WORK TASK: Somewhere below, one line contains "function 5.0 eV |" and a later line contains "energy 1.7 eV |". Output those two lines and everything between them exactly, and nothing else.

MATERIAL FOR THIS TASK:
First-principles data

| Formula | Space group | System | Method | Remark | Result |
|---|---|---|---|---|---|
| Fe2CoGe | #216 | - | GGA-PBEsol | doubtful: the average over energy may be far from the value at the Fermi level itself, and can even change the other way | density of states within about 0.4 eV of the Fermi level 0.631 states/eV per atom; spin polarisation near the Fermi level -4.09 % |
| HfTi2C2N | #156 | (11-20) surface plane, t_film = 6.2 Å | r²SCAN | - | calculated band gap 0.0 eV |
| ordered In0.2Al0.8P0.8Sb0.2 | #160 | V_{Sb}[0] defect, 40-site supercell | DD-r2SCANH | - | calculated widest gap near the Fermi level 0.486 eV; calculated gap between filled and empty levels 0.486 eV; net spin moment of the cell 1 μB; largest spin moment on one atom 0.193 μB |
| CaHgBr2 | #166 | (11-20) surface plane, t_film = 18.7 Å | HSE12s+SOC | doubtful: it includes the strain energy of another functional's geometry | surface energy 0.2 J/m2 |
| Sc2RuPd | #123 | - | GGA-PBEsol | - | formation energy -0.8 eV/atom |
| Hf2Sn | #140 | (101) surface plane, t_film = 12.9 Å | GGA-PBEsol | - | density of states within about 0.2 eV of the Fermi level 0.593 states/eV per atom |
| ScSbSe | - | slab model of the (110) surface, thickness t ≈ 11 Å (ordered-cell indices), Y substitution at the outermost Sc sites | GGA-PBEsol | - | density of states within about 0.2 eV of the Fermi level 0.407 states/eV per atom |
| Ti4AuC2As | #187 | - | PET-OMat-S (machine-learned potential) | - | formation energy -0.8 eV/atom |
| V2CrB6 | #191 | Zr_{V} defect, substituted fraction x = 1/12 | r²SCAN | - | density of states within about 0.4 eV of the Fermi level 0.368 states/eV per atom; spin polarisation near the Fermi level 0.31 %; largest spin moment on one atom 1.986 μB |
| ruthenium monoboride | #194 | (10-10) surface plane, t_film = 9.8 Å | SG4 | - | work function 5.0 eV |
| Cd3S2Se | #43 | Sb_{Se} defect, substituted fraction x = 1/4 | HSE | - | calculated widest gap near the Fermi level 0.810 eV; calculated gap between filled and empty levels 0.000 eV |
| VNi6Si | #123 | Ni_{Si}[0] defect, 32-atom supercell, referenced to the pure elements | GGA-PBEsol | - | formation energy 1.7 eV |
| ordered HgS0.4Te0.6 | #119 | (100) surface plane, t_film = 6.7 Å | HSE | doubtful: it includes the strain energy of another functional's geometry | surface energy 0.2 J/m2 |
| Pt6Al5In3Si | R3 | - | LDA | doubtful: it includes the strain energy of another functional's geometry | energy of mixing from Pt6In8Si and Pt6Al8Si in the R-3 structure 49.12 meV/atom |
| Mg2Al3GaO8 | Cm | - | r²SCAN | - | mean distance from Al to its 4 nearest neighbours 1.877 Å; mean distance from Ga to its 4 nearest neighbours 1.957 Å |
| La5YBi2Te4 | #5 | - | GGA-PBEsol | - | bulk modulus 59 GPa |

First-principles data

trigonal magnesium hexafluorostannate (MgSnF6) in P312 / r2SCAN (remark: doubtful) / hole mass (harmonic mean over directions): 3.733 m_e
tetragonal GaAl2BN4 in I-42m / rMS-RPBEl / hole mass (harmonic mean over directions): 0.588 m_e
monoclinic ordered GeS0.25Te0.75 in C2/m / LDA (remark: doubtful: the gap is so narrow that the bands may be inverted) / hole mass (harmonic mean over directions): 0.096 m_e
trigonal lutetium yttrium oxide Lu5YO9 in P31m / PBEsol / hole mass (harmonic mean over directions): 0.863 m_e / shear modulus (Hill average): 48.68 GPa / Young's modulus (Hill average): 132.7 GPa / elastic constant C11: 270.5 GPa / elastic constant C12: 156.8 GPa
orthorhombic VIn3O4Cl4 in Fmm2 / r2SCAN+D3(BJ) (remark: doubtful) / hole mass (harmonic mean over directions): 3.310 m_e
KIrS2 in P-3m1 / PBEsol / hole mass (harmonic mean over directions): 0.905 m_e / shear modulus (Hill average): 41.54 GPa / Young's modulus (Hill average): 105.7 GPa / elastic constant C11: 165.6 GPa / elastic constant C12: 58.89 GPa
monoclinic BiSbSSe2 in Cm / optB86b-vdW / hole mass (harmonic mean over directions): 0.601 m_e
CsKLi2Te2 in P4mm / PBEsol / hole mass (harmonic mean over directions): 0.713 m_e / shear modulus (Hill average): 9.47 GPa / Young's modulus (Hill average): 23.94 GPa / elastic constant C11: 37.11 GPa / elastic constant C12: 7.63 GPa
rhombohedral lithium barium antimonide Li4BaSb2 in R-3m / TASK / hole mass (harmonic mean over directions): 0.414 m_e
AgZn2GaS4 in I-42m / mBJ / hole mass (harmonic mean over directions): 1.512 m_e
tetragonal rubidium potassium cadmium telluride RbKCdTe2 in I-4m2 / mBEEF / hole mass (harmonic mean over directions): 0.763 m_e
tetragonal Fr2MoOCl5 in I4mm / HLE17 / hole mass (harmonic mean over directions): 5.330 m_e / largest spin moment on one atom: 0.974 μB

WRITTEN SOLUTION:
| ruthenium monoboride | #194 | (10-10) surface plane, t_film = 9.8 Å | SG4 | - | work function 5.0 eV |
| Cd3S2Se | #43 | Sb_{Se} defect, substituted fraction x = 1/4 | HSE | - | calculated widest gap near the Fermi level 0.810 eV; calculated gap between filled and empty levels 0.000 eV |
| VNi6Si | #123 | Ni_{Si}[0] defect, 32-atom supercell, referenced to the pure elements | GGA-PBEsol | - | formation energy 1.7 eV |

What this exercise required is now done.